(The problem) Repeat the records exactly, so that each line matches the original.

※

Relaxed structures from a DFT study of a free-standing (010) film of 8 cation layers cut from polar orthorhombic (Pca21) ZrO2; polar axis c, bare

They can include metastable forms, forms that only their symmetry keeps from distorting, and reference structures, such as a clean host or a free molecule. Many lattices were held, and may come from another functional. Learned potentials proposed many of the starting structures, and made any amorphous part.

A film (32 O and 16 Zr atoms), relaxed in r2SCAN+rVV10:
48
Lattice="5.0847 0 0 0 5.2732 0 0 0 33.4" pbc="T T F"
O 4.559 0.83 7.021
O 2.017 1.825 7.022
Zr 1.137 0.352 8.012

※

(Exercise result)
Relaxed structures from a DFT study of a free-standing (010) film of 8 cation layers cut from polar orthorhombic (Pca21) ZrO2; polar axis c, bare

They can include metastable forms, forms that only their symmetry keeps from distorting, and reference structures, such as a clean host or a free molecule. Many lattices were held, and may come from another functional. Learned potentials proposed many of the starting structures, and made any amorphous part.

A film (32 O and 16 Zr atoms), relaxed in r2SCAN+rVV10:
48
Lattice="5.0847 0 0 0 5.2732 0 0 0 33.4" pbc="T T F"
O 4.559 0.83 7.021
O 2.017 1.825 7.022
Zr 1.137 0.352 8.012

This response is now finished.